### AIM OF THE EXERCISE
The answer must consist of every record, printed exactly as it stands.

START RECORDS PROVIDED

Relaxed structures from a DFT study of Sb on Te's site at the perfect screw dislocation in CdTe (F-43m)

They can include metastable forms and reference structures, such as a clean host or a free molecule. Learned potentials proposed many of the starting structures, and made any amorphous part.

The defect in the dipole's cell (Cd288SbTe287, net moment 1 μB), relaxed in r2SCAN:
576
Lattice="24.4714 -22.6404 2.3182 23.7863 22.6404 -2.3204 0 0 18.5481" pbc="T T T"
Cd 33.03 11.841 -0.908
Cd 30.347 8.057 -0.798
Cd 16.929 11.749 -0.843
Te 16.922 14.585 -0.791
Te 27.675 7.1 -0.661
Cd 22.296 7.982 -0.654
Te 22.299 10.821 -0.662
Te 30.351 10.895 -0.728
Cd 24.969 11.786 -0.626
Te 24.957 14.622 -0.476
Cd 19.591 15.521 -0.534
Cd 27.627 15.587 -0.525
Te 19.534 18.346 -0.213
Te 27.566 18.418 -0.242
Cd 22.194 19.321 -0.156
Te 2.271 -0.475 0.224
Cd 45.15 0.428 0.332
Cd 4.929 0.504 0.277
Cd 14.46 -3.308 0.486
Te 42.49 -0.552 0.468
Te 10.299 -0.443 0.504
Te 4.895 3.331 0.544
Te 36.095 -4.166 0.682
Cd 7.56 4.286 0.746
Cd 39.759 4.202 0.793
Te 7.563 7.12 0.8
Cd 36.061 -7.024 0.911
Cd 37.047 0.453 0.96
Te 37.071 3.282 1.044
Te 39.735 7.043 0.976
Cd 10.248 8.024 1.076
Cd 12.916 11.809 1.138
Cd 34.377 8.03 1.237
Te 12.944 3.246 1.289
Te 15.604 7.025 1.34
Cd 11.916 -6.967 1.403
Cd 12.921 0.41 1.399
Te 34.368 10.872 1.386
Cd 15.627 4.184 1.531
Cd 31.701 4.271 1.547
Te 31.697 7.109 1.503
Cd 18.28 7.964 1.546
Te 18.278 10.802 1.486
Te 9.244 -7.957 1.607
Cd 28.995 11.823 1.605
Te 11.934 -4.131 1.724
Te 20.99 3.255 1.733
Te 23.65 7.06 1.671
Cd 26.321 8.025 1.659
Te 26.322 10.863 1.687
Cd 20.95 11.75 1.656
Te 34.43 -0.452 1.795
Te 29.034 3.323 1.755
Cd 23.658 4.224 1.798
Te 20.938 14.585 1.782
Te 28.985 14.661 1.777
Cd 38.633 -3.294 1.869
Te 18.358 -0.562 1.858
Cd 23.605 15.551 1.855
Cd 6.445 -3.242 1.975
Cd 21.02 0.422 1.985
Cd 29.073 0.494 2.016
Te 26.413 -0.476 2.078
Te 23.545 18.379 2.145
Cd 26.208 19.353 2.106
Te 23.91 -4.259 2.488
Cd 18.535 -3.347 2.523
Cd 26.577 -3.288 2.512
Te 6.278 -0.45 2.578
Te 46.518 -0.509 2.62
Cd 0.922 0.467 2.566
Te 31.953 -4.195 2.687
Cd 24.003 -18.414 2.832
Cd 23.96 -7.087 2.779
Te 15.879 -4.297 2.809
Cd 34.589 -3.174 2.832
Cd 41.087 0.373 2.833
Cd 8.925 0.529 2.826
Te 21.334 -19.38 2.901
Te 26.671 -11.777 2.945
Te 21.293 -8.053 2.853
Te 29.34 -7.98 2.856
Te 23.996 -15.578 2.961
Cd 26.667 -14.614 2.97
Cd 21.301 -10.887 2.978
Cd 29.344 -10.817 3.026
Cd 32.019 -7.035 3.001
Cd 18.629 -14.67 3.088
Te 18.627 -11.833 3.146
Cd 15.924 -7.118 3.105
Te 38.444 -0.646 3.127
Te 41.09 3.22 3.08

END RECORDS PROVIDED

### ANSWER TO THIS TASK
Relaxed structures from a DFT study of Sb on Te's site at the perfect screw dislocation in CdTe (F-43m)

They can include metastable forms and reference structures, such as a clean host or a free molecule. Learned potentials proposed many of the starting structures, and made any amorphous part.

The defect in the dipole's cell (Cd288SbTe287, net moment 1 μB), relaxed in r2SCAN:
576
Lattice="24.4714 -22.6404 2.3182 23.7863 22.6404 -2.3204 0 0 18.5481" pbc="T T T"
Cd 33.03 11.841 -0.908
Cd 30.347 8.057 -0.798
Cd 16.929 11.749 -0.843
Te 16.922 14.585 -0.791
Te 27.675 7.1 -0.661
Cd 22.296 7.982 -0.654
Te 22.299 10.821 -0.662
Te 30.351 10.895 -0.728
Cd 24.969 11.786 -0.626
Te 24.957 14.622 -0.476
Cd 19.591 15.521 -0.534
Cd 27.627 15.587 -0.525
Te 19.534 18.346 -0.213
Te 27.566 18.418 -0.242
Cd 22.194 19.321 -0.156
Te 2.271 -0.475 0.224
Cd 45.15 0.428 0.332
Cd 4.929 0.504 0.277
Cd 14.46 -3.308 0.486
Te 42.49 -0.552 0.468
Te 10.299 -0.443 0.504
Te 4.895 3.331 0.544
Te 36.095 -4.166 0.682
Cd 7.56 4.286 0.746
Cd 39.759 4.202 0.793
Te 7.563 7.12 0.8
Cd 36.061 -7.024 0.911
Cd 37.047 0.453 0.96
Te 37.071 3.282 1.044
Te 39.735 7.043 0.976
Cd 10.248 8.024 1.076
Cd 12.916 11.809 1.138
Cd 34.377 8.03 1.237
Te 12.944 3.246 1.289
Te 15.604 7.025 1.34
Cd 11.916 -6.967 1.403
Cd 12.921 0.41 1.399
Te 34.368 10.872 1.386
Cd 15.627 4.184 1.531
Cd 31.701 4.271 1.547
Te 31.697 7.109 1.503
Cd 18.28 7.964 1.546
Te 18.278 10.802 1.486
Te 9.244 -7.957 1.607
Cd 28.995 11.823 1.605
Te 11.934 -4.131 1.724
Te 20.99 3.255 1.733
Te 23.65 7.06 1.671
Cd 26.321 8.025 1.659
Te 26.322 10.863 1.687
Cd 20.95 11.75 1.656
Te 34.43 -0.452 1.795
Te 29.034 3.323 1.755
Cd 23.658 4.224 1.798
Te 20.938 14.585 1.782
Te 28.985 14.661 1.777
Cd 38.633 -3.294 1.869
Te 18.358 -0.562 1.858
Cd 23.605 15.551 1.855
Cd 6.445 -3.242 1.975
Cd 21.02 0.422 1.985
Cd 29.073 0.494 2.016
Te 26.413 -0.476 2.078
Te 23.545 18.379 2.145
Cd 26.208 19.353 2.106
Te 23.91 -4.259 2.488
Cd 18.535 -3.347 2.523
Cd 26.577 -3.288 2.512
Te 6.278 -0.45 2.578
Te 46.518 -0.509 2.62
Cd 0.922 0.467 2.566
Te 31.953 -4.195 2.687
Cd 24.003 -18.414 2.832
Cd 23.96 -7.087 2.779
Te 15.879 -4.297 2.809
Cd 34.589 -3.174 2.832
Cd 41.087 0.373 2.833
Cd 8.925 0.529 2.826
Te 21.334 -19.38 2.901
Te 26.671 -11.777 2.945
Te 21.293 -8.053 2.853
Te 29.34 -7.98 2.856
Te 23.996 -15.578 2.961
Cd 26.667 -14.614 2.97
Cd 21.301 -10.887 2.978
Cd 29.344 -10.817 3.026
Cd 32.019 -7.035 3.001
Cd 18.629 -14.67 3.088
Te 18.627 -11.833 3.146
Cd 15.924 -7.118 3.105
Te 38.444 -0.646 3.127
Te 41.09 3.22 3.08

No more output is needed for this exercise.